What this task involves
Transcribe the listing below word for word.

The data
Simulation summary

formula; space group; theory; theoretical band gap [eV]
Mg2CdO3; P-3m1; DD-r²SCANH with spin-orbit coupling; 4.9
CaSn(BO3)2; R-3; r2SCAN; 4.7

Response
Simulation summary

formula; space group; theory; theoretical band gap [eV]
Mg2CdO3; P-3m1; DD-r²SCANH with spin-orbit coupling; 4.9
CaSn(BO3)2; R-3; r2SCAN; 4.7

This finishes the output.